Exercise: Go over the data below and say how many lines hold the word "moment". Only the number is needed.

/---

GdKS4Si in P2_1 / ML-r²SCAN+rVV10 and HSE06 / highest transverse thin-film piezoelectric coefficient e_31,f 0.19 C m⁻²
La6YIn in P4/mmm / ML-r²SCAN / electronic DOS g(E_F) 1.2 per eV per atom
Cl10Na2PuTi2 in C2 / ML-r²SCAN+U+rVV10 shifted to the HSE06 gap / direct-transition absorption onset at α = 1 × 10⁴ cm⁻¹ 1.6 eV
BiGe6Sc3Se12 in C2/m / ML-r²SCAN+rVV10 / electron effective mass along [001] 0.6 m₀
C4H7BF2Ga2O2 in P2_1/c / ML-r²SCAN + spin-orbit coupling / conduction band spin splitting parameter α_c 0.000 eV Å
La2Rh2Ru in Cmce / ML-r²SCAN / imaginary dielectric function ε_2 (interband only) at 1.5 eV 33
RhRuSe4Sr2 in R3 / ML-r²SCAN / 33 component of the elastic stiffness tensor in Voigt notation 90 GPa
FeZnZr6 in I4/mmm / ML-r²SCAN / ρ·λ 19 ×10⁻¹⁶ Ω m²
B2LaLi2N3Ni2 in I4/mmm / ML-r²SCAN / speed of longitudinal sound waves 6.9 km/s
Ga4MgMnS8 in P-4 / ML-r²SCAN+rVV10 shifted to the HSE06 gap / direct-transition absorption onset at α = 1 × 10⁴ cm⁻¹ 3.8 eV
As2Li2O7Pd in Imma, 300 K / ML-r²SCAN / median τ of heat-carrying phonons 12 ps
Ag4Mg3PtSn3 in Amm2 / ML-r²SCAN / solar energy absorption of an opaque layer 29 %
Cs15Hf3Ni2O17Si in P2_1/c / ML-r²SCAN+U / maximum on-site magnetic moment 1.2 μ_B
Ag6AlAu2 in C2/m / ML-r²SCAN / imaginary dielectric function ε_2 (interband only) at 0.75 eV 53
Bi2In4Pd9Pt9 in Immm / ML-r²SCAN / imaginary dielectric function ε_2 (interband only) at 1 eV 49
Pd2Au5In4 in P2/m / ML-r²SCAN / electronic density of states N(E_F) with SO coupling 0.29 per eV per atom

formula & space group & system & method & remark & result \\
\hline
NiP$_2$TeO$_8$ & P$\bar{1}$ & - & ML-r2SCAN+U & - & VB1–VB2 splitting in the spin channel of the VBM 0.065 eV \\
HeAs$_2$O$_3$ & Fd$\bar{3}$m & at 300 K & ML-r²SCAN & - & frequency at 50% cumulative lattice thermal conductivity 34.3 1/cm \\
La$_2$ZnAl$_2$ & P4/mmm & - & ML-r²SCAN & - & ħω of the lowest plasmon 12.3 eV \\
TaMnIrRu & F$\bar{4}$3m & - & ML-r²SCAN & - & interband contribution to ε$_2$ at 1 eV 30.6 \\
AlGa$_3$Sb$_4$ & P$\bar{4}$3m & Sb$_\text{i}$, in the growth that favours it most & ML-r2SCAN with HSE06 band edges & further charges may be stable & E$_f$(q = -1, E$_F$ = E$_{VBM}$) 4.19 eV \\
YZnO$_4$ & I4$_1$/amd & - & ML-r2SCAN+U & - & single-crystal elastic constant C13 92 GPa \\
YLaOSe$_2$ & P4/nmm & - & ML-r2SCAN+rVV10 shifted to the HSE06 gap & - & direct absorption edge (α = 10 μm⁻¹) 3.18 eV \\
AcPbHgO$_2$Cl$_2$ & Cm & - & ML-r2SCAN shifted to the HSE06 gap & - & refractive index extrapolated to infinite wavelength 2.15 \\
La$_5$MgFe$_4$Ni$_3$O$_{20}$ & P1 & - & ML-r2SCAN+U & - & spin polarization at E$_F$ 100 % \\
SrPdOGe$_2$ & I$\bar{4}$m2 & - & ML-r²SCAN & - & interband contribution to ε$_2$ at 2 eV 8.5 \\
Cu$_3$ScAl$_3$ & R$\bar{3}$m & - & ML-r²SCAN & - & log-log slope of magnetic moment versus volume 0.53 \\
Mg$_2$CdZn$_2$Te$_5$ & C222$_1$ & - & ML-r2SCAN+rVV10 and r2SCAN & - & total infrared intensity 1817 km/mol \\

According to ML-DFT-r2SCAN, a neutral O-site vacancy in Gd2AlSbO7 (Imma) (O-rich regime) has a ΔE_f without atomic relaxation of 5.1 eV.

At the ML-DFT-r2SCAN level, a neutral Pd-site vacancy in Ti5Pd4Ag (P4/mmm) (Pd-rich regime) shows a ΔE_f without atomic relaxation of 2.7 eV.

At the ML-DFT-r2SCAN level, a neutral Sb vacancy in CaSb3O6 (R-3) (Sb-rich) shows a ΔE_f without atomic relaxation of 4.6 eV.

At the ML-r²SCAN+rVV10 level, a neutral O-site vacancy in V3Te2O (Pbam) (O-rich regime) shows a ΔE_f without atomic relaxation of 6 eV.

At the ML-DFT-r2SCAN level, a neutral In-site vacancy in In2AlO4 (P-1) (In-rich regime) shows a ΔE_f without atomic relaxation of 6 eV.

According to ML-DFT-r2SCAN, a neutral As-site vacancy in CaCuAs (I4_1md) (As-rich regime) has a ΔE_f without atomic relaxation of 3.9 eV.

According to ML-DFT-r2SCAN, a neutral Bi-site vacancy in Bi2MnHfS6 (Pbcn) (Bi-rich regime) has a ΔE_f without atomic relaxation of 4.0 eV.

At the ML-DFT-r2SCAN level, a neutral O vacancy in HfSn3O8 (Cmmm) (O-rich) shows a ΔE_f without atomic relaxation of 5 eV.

\---

Written solution: 2